**The task:**
Would you reproduce, without any alteration, the lines from the opening line of the entries through the line that has "Ga 21.794 12.909 -1.075" in it?

Collected data entries:
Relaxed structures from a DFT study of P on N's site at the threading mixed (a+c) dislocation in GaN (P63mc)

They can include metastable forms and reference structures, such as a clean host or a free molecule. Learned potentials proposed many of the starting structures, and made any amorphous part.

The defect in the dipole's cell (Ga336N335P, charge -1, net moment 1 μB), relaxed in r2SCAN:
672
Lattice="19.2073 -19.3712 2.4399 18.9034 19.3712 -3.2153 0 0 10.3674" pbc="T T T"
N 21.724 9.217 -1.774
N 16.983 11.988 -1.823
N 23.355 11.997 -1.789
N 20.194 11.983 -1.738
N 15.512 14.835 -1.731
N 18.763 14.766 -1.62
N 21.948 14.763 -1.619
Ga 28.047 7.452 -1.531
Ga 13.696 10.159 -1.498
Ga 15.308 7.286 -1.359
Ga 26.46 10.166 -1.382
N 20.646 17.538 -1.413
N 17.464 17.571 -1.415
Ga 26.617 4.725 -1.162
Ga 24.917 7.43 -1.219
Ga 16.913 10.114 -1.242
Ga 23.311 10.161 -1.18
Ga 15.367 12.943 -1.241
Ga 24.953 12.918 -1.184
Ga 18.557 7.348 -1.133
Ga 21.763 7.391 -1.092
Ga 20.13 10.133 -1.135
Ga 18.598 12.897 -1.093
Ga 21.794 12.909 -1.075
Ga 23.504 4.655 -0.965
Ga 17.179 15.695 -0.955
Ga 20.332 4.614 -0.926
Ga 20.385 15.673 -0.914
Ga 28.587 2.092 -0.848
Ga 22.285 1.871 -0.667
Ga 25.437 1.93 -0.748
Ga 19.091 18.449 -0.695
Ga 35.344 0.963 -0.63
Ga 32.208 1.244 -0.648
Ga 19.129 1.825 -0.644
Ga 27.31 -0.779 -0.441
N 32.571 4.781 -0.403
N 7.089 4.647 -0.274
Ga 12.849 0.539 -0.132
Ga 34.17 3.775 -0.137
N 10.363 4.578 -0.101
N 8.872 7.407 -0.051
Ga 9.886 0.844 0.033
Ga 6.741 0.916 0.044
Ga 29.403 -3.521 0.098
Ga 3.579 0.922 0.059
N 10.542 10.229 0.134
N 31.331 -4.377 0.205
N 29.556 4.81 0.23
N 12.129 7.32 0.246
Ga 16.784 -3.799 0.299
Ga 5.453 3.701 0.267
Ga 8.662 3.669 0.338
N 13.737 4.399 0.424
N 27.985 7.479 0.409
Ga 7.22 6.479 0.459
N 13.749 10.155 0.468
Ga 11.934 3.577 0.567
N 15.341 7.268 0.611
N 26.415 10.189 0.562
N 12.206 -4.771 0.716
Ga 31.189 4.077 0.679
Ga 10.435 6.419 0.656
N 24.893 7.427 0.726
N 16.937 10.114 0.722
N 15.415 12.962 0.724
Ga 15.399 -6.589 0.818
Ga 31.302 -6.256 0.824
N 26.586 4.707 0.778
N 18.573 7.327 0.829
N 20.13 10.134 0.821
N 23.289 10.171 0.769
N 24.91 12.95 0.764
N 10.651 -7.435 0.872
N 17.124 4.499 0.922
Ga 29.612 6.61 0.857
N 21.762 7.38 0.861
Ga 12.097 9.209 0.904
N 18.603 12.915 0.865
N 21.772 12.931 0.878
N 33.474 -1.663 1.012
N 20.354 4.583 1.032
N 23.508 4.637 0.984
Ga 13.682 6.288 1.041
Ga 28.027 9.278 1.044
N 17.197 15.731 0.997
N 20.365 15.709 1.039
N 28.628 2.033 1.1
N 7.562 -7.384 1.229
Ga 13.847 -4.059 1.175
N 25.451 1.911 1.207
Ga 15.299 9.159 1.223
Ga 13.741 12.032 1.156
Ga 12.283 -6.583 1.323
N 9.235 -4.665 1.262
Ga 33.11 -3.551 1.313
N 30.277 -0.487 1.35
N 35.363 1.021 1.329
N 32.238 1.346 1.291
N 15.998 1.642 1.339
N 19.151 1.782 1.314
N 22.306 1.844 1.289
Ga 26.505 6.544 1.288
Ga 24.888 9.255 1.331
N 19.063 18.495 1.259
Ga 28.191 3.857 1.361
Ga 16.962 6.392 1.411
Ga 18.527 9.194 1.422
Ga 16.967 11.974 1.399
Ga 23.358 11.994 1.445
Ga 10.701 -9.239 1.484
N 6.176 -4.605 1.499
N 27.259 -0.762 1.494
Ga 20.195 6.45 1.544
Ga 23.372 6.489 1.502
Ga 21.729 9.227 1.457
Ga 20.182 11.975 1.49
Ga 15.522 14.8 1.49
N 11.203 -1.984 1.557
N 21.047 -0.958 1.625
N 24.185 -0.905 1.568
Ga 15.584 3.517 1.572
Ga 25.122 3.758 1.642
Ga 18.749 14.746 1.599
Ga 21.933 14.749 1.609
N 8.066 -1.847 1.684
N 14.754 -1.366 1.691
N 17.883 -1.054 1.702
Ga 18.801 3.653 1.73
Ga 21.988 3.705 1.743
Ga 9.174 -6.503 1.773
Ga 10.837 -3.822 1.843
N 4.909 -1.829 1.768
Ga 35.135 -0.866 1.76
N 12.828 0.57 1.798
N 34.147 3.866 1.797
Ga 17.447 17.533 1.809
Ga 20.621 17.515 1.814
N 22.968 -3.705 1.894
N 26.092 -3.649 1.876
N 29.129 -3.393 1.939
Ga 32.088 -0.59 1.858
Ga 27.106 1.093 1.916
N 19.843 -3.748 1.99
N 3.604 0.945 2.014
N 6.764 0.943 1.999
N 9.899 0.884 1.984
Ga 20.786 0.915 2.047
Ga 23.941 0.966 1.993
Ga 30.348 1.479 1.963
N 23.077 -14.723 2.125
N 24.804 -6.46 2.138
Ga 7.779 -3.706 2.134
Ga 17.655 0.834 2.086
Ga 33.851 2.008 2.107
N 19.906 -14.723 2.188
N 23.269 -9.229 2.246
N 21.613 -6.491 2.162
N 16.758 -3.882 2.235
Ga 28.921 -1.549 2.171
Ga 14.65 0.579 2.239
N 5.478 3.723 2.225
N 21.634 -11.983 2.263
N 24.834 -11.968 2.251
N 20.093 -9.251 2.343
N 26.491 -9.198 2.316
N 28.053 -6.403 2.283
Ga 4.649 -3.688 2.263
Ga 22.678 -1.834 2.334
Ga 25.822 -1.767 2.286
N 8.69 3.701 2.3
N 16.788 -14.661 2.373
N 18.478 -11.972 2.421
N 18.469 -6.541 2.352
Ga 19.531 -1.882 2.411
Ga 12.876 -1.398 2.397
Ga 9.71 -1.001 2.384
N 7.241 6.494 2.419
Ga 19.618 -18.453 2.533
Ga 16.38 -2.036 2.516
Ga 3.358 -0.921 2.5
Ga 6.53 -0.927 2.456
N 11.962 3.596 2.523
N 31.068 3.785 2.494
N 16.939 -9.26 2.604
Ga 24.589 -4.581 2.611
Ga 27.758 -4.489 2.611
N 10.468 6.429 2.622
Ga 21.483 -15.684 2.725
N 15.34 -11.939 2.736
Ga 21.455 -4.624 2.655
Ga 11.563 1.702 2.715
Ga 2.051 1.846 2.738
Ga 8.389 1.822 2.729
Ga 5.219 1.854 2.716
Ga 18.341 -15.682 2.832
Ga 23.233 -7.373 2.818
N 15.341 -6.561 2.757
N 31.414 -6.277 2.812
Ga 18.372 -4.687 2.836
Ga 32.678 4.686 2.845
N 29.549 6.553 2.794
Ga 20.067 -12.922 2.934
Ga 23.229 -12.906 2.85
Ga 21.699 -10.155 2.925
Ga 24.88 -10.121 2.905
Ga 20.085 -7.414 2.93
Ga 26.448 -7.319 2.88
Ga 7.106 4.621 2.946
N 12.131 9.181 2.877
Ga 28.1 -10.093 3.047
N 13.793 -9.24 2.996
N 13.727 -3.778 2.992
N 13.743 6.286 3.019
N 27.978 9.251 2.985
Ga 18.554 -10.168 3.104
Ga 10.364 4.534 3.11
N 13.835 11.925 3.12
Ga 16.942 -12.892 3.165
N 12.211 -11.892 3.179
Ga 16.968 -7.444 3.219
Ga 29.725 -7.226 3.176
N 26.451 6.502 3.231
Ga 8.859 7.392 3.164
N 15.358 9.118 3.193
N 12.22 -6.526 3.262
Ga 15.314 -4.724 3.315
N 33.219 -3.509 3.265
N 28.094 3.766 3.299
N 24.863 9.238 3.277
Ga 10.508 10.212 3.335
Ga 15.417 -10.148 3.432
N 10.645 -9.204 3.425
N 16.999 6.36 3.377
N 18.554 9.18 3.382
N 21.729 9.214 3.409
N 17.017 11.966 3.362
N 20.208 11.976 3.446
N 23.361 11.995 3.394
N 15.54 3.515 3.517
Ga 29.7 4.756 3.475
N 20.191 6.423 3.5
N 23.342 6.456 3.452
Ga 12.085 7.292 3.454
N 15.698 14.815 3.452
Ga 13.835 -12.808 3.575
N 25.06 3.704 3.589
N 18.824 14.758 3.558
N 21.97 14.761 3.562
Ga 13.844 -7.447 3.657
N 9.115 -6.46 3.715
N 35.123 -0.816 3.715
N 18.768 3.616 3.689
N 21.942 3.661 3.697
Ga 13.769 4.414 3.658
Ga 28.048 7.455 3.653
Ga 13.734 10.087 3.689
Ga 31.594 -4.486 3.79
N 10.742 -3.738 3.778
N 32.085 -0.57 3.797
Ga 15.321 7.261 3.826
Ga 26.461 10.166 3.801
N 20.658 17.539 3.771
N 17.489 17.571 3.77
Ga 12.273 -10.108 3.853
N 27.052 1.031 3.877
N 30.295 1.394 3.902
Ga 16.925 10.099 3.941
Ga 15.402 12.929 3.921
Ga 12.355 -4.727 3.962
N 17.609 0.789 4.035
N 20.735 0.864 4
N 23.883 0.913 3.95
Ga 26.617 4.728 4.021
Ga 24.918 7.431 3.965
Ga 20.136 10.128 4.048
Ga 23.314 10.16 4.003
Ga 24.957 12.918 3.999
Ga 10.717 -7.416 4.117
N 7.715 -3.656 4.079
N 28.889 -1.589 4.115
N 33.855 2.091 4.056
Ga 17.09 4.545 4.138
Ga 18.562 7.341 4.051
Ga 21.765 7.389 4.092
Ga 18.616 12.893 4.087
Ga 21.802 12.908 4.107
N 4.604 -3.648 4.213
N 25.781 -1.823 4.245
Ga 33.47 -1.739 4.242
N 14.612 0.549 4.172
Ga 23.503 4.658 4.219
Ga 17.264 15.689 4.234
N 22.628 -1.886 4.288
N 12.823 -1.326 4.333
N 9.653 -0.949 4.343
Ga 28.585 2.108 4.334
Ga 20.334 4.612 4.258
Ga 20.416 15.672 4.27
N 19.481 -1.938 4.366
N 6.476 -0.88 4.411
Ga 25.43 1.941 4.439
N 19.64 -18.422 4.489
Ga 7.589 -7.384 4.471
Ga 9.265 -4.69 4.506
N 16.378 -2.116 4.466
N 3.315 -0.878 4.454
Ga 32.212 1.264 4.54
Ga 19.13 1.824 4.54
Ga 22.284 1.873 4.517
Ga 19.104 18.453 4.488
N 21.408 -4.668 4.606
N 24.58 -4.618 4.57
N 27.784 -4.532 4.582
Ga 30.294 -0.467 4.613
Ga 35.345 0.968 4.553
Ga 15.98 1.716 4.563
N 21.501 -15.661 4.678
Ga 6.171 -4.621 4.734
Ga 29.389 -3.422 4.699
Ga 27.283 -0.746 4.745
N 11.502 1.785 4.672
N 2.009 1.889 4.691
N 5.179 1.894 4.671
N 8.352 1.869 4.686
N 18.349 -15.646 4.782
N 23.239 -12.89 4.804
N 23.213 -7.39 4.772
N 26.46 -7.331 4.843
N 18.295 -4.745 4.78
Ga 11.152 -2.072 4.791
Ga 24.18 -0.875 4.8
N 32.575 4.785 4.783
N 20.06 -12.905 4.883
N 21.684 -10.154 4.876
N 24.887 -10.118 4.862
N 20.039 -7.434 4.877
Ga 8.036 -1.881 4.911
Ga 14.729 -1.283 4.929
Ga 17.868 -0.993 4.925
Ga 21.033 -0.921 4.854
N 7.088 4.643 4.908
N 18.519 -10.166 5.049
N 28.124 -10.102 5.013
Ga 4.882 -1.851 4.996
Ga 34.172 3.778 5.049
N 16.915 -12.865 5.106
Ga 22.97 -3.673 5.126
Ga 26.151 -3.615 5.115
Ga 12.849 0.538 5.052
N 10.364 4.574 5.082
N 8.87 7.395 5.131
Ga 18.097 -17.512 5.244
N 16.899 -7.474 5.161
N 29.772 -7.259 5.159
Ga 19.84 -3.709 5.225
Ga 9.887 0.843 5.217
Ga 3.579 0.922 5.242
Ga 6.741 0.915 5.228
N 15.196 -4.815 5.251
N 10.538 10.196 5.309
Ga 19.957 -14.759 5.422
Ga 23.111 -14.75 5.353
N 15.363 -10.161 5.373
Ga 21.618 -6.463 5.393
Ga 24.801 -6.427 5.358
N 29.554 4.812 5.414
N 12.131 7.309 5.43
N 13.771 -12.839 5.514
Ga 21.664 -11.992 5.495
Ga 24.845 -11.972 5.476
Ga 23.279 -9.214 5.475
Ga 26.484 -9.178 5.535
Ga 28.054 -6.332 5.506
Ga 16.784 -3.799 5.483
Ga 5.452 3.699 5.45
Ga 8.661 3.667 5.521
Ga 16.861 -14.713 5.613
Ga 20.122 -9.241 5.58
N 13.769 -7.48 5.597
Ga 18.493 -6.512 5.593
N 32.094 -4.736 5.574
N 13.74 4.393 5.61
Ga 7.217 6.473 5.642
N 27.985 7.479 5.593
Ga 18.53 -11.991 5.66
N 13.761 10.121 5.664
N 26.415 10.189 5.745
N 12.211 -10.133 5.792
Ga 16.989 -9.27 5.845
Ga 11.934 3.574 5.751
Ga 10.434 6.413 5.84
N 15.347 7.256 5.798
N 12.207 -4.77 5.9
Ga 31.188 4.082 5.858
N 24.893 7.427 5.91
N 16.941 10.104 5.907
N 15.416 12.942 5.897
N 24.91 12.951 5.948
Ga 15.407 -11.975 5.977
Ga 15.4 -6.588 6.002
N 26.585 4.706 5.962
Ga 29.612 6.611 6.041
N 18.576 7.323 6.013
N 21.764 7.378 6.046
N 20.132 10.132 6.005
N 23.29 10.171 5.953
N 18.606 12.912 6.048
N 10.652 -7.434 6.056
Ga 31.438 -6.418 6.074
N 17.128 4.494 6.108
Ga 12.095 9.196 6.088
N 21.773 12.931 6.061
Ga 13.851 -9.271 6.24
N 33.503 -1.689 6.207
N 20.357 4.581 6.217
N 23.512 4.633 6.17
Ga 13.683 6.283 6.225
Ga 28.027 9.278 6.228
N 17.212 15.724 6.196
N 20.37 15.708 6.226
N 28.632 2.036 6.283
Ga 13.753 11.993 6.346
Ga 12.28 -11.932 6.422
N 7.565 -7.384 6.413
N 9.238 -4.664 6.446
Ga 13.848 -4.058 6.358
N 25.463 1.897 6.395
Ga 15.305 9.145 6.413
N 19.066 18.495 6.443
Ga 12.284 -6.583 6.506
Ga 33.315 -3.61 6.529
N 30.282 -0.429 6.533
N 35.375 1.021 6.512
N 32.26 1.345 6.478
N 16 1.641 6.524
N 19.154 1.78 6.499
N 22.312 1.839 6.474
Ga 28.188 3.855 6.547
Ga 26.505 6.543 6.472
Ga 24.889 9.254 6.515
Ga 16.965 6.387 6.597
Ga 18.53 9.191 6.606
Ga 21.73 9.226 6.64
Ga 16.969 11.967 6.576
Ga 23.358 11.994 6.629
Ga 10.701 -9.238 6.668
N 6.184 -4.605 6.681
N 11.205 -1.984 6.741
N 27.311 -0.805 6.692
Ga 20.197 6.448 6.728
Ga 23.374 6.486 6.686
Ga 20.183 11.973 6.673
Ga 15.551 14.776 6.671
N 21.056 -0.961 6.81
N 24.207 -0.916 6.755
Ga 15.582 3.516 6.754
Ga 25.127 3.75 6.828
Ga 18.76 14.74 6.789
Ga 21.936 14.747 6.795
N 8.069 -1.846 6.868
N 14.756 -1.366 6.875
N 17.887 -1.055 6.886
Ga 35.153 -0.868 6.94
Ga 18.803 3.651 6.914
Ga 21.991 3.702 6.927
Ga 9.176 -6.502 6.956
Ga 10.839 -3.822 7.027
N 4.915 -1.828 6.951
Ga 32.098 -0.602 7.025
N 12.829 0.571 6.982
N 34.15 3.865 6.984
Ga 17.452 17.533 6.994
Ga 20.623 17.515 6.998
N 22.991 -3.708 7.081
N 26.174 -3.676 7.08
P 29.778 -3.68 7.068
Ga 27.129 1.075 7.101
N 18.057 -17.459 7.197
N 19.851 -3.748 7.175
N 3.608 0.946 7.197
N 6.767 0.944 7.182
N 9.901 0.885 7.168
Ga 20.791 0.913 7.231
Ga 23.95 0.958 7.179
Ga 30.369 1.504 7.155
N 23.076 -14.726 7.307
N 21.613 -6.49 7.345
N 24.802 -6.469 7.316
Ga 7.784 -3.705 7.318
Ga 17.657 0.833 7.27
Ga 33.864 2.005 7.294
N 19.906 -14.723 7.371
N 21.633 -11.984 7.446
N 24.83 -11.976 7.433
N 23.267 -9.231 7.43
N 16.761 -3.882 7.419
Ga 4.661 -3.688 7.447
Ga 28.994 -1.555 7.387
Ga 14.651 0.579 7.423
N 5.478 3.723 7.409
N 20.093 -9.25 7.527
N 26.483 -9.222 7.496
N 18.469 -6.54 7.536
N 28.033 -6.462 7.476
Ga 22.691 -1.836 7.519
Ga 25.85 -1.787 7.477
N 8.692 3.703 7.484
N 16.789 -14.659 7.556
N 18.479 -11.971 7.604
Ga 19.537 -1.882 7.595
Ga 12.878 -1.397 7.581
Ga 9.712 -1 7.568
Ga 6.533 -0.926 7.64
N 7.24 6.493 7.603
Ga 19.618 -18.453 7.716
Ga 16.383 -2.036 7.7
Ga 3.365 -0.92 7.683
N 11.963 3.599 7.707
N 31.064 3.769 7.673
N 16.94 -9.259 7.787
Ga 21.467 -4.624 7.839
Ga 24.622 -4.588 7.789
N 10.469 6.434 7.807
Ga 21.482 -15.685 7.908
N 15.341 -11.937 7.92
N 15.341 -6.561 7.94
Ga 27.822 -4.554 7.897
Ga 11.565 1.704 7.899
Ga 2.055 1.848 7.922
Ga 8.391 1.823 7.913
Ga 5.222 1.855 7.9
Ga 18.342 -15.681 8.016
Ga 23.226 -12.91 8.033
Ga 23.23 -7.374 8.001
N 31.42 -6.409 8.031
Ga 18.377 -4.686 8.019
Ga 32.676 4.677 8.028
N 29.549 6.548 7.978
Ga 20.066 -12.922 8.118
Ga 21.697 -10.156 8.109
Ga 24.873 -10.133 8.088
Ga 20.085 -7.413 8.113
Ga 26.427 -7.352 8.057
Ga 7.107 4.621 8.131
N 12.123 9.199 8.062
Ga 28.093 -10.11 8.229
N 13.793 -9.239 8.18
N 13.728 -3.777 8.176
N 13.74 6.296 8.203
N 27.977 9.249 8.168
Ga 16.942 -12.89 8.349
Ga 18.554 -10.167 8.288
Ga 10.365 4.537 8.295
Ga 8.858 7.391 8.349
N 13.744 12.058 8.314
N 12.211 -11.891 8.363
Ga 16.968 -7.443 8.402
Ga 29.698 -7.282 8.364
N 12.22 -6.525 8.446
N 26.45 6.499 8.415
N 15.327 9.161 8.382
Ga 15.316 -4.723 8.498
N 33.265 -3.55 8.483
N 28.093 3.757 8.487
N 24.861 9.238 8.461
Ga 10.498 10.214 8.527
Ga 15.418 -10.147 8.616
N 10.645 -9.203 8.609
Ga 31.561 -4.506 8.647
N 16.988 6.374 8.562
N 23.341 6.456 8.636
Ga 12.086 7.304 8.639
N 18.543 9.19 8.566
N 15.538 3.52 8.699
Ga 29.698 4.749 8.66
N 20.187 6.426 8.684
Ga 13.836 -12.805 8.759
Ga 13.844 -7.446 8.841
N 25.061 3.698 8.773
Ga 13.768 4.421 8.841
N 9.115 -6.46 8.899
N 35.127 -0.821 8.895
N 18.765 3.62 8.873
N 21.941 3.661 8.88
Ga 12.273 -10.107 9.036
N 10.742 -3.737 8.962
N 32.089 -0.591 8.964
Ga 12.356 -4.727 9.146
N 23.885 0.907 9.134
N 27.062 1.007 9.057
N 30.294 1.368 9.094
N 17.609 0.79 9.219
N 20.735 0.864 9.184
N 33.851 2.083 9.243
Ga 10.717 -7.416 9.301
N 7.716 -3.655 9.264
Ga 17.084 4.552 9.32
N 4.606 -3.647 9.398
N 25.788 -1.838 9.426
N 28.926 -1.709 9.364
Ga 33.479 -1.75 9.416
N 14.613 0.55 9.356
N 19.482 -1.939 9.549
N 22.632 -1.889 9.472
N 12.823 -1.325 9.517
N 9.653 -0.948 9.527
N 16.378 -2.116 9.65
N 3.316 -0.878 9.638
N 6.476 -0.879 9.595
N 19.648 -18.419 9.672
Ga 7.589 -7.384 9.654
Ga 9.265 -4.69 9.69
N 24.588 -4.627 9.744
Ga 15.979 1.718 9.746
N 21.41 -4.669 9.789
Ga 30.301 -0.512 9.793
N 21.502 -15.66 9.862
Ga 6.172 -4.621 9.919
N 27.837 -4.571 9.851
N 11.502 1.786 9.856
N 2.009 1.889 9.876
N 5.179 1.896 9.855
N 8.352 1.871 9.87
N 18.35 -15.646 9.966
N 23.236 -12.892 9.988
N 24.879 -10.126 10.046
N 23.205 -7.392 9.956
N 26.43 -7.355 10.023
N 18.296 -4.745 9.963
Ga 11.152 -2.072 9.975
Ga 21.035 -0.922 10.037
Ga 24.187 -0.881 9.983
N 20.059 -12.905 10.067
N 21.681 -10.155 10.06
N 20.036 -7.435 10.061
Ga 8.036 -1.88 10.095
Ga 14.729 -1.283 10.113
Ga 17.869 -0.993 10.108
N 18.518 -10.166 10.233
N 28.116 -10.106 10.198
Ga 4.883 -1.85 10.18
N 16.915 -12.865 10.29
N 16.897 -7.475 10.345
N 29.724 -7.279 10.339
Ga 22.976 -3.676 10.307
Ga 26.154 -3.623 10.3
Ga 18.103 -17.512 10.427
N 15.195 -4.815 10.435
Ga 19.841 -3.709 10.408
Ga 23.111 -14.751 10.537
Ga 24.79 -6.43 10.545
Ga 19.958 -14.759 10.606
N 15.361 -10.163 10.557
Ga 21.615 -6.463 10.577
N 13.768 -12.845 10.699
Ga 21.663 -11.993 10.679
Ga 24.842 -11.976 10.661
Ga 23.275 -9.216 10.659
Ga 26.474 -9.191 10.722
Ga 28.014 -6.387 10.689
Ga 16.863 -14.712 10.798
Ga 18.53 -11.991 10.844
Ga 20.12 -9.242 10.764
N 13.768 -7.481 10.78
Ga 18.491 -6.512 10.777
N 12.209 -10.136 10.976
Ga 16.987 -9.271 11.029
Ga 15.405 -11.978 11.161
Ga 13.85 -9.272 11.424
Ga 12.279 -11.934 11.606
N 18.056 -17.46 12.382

**Exercise solution:**
Relaxed structures from a DFT study of P on N's site at the threading mixed (a+c) dislocation in GaN (P63mc)

They can include metastable forms and reference structures, such as a clean host or a free molecule. Learned potentials proposed many of the starting structures, and made any amorphous part.

The defect in the dipole's cell (Ga336N335P, charge -1, net moment 1 μB), relaxed in r2SCAN:
672
Lattice="19.2073 -19.3712 2.4399 18.9034 19.3712 -3.2153 0 0 10.3674" pbc="T T T"
N 21.724 9.217 -1.774
N 16.983 11.988 -1.823
N 23.355 11.997 -1.789
N 20.194 11.983 -1.738
N 15.512 14.835 -1.731
N 18.763 14.766 -1.62
N 21.948 14.763 -1.619
Ga 28.047 7.452 -1.531
Ga 13.696 10.159 -1.498
Ga 15.308 7.286 -1.359
Ga 26.46 10.166 -1.382
N 20.646 17.538 -1.413
N 17.464 17.571 -1.415
Ga 26.617 4.725 -1.162
Ga 24.917 7.43 -1.219
Ga 16.913 10.114 -1.242
Ga 23.311 10.161 -1.18
Ga 15.367 12.943 -1.241
Ga 24.953 12.918 -1.184
Ga 18.557 7.348 -1.133
Ga 21.763 7.391 -1.092
Ga 20.13 10.133 -1.135
Ga 18.598 12.897 -1.093
Ga 21.794 12.909 -1.075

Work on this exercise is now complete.